* Requirement
Here are the records. Write out exactly the lines between the one holding "r2SCAN+rVV10 | - | 2.61 |" and the one holding "Question: For a", inclusive.

* Entries shown
Estimates for ideal, clean interfaces

{"compound": "R-3m CuAlO2(01-12) on Pca21 ZrO2(100)", "method": "surrogate r2SCAN+rVV10", "work of separation [J/m²]": 1.05}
Machine-learning estimates, not calculations

estimated r2SCAN+rVV10 predicts that ruthenium (0001)/yttrium fluoride (111) (remark: this method failed a lab check: a work of adhesion's change between two substrates) has a work of separation of 0.71 J/m². estimated r2SCAN+rVV10 gives R-3m Th3N4(0001) on Fddd BaAu2P4(011) a work of separation of 1.27 J/m². estimated r2SCAN+rVV10 predicts that hexagonal vanadium diboride (10-12) on a hexagonal vanadium aluminum carbide (0001) substrate has a work of separation of 4.79 J/m². estimated r2SCAN+rVV10 gives hexagonal Ru7B3 (10-10) on a trigonal tantalum hemicarbide (01-11) substrate a work of separation of 5.2 J/m². estimated r2SCAN+rVV10 gives tetragonal tin dioxide (110) on a rhombohedral magnesium cyanamide (01-12) substrate a work of separation of 0.67 J/m². estimated r2SCAN+rVV10 gives trigonal lanthanum oxide (0001) on a titanium dioxide (101) [I4_1/amd] substrate a work of separation of 1.49 J/m². estimated r2SCAN+rVV10 gives tetragonal tungsten disilicide (001) on a cubic LaZn (100) substrate a work of separation of 3.34 J/m². estimated r2SCAN+rVV10 predicts that iridium (001)/Ta-terminated Ta2AlC (0001) (remark: this method has passed no lab check, and failed one on pairs that react) has a work of separation of 7.14 J/m². estimated r2SCAN+rVV10 predicts that cubic cesium hexachlorostannate (111) on an orthorhombic Ag2GeS3 (100) substrate has a work of separation of 0.24 J/m². estimated r2SCAN+rVV10 gives cubic argon (100) on an orthorhombic germanium selenide (001) substrate a work of separation of 0.15 J/m². estimated r2SCAN+rVV10 gives B2 TbZn (110) on a tetragonal copper indium diselenide (110) substrate (remark: this method failed a lab check: work of separation) a work of separation of 1.74 J/m². estimated r2SCAN+rVV10 predicts that monoclinic molybdenum ditelluride (001) on an orthorhombic CaAg (010) substrate has a work of separation of 1.09 J/m².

Machine-learning estimates, not calculations

At the estimated HSE06 level, a nearest-neighbor pair of a Na interstitial and an O_N substitution in h-BN (P63/mmc) (remark: shallow levels aren't counted) shows a transition level above valence band (+2/+1) of 2.55 eV.
According to ML-predicted HSE06, a nearest-neighbor pair of a Mn_i interstitial and a missing Ge atom in rutile GeO2 (P42/mnm) (remark: shallow levels aren't counted) has a +3/+2 charge-state transition energy above the VBM of 0.46 eV.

Estimates for ideal, clean interfaces

| Crystal | Method | Remark | Work of separation [J/m²] |
|---|---|---|---|
| tetragonal Ni$_{2}$B(101)/cubic TiIr$_{3}$(110) interface | surrogate r2SCAN+rVV10 | - | 5.11 |
| hexagonal Mg(0001)/cubic PdCu$_{3}$(111) interface | surrogate r2SCAN+rVV10 | - | 2.61 |
| I41md NbAs(101) on P4/nmm PrOI(001) | surrogate r2SCAN+rVV10 | this method failed a lab check: work of separation | 0.29 |
| Pm-3n W(110) on C2/c Ta6S(001) | surrogate r2SCAN+rVV10 | - | 6.39 |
Surrogate-model predictions

Li3PO4(010) covered by Pd(111) was studied in surrogate r2SCAN+rVV10 (remark: this method failed a lab check: a work of adhesion's change between two substrates), where its work of separation equals 0.7 J m-2.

In place of calculations or measurements, all entries below give a machine-learned model's estimate of what the named method would yield. Some random noise has been added.

Question: For a single F atom replacing Te and the Co-on-Zn substitution in adjacent positions in the ZnTe (F-43m) lattice, what is the pair binding energy (energy of the isolated neutral defects minus that of the neutral pair) in ML-estimated HSE06? Answer: 0.51 eV.
In the ML-estimated HSE06 description of one Mo atom adsorbed on the sheet and the Cl_S substitutional defect side by side in monolayer MoS2, the neutral complex binding energy is 2.3 eV.
The short answer is that the ML-estimated HSE06 binding energy (neutral pair relative to its separate neutral parts, positive if bound) for the first-neighbour pair formed by a single Au adatom and a single W adatom in monolayer MoSe2 is about 0.3 eV.
Here the defect-defect binding energy for Se at a site normally held by O immediately neighbouring W at a site normally held by Si in orthorhombic Si2N2O (remark: all defects neutral) is given by ML-estimated HSE06 as 1.4 eV.
Method: ML-estimated HSE06; property: pair binding energy (energy of the isolated neutral defects minus that of the neutral pair); structure: one Cr atom in an interstitial position and Cu occupying one Si site in adjacent positions in the 4H-SiC lattice; value: 4.60 eV.
Evaluating the pair dissociation energy (energy needed to split the neutral pair into isolated neutral defects) for a complex of O at an interstitial site and substitutional Br on the O site at nearest-neighbour separation in SiO2 (P3221) with ML-estimated HSE06 gives 3.3 eV.
Entry for Y substituting for Mo and the In_Mo substitutional defect on neighbouring sites in monolayer MoS2: ML-estimated HSE06 binding energy (drop in energy from two distant neutral defects to one neutral pair) = 1.0 eV.
Applied to substitutional Na on the Si site paired with the Cl_O substitutional defect at nearest-neighbour distance in HfSiO4 (remark: all defects neutral), ML-estimated HSE06 gives the pairwise binding energy as 7.2 eV.
ML-estimated HSE06 predicts the defect-defect binding energy for O at a site normally held by N and Au at a site normally held by Ga in adjacent positions in the GaN (P63mc) lattice (remark: all defects neutral) to be 3.0 eV.
We consider a pair of adjacent defects in β-Ga2O3 comprising one Si atom in place of a host Ga atom and the Co_i defect, for which the ML-estimated HSE06 pair binding energy (energy of the isolated neutral defects minus that of the neutral pair) is -0.14 eV.
In the case of Al at an interstitial site directly beside W occupying one Y site in bixbyite Y2O3, the binding energy (drop in energy from two distant neutral defects to one neutral pair) from ML-estimated HSE06 is 1.05 eV.
[ML-estimated HSE06] The complex binding energy (sum of the two neutral formation energies minus that of the neutral pair) for the nearest-neighbour pair of one Ta atom in an interstitial position and the Fe interstitial in polar orthorhombic HfO2 is about 0.5 eV.
Applied to a defect pair in monolayer WS2 with substitutional Br on the S site next to the Au-on-W substitution, ML-estimated HSE06 gives the binding energy (cost of moving the two defects far apart, all species neutral) as about 2.69 eV.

* Output
| hexagonal Mg(0001)/cubic PdCu$_{3}$(111) interface | surrogate r2SCAN+rVV10 | - | 2.61 |
| I41md NbAs(101) on P4/nmm PrOI(001) | surrogate r2SCAN+rVV10 | this method failed a lab check: work of separation | 0.29 |
| Pm-3n W(110) on C2/c Ta6S(001) | surrogate r2SCAN+rVV10 | - | 6.39 |
Surrogate-model predictions

Li3PO4(010) covered by Pd(111) was studied in surrogate r2SCAN+rVV10 (remark: this method failed a lab check: a work of adhesion's change between two substrates), where its work of separation equals 0.7 J m-2.

In place of calculations or measurements, all entries below give a machine-learned model's estimate of what the named method would yield. Some random noise has been added.

Question: For a single F atom replacing Te and the Co-on-Zn substitution in adjacent positions in the ZnTe (F-43m) lattice, what is the pair binding energy (energy of the isolated neutral defects minus that of the neutral pair) in ML-estimated HSE06? Answer: 0.51 eV.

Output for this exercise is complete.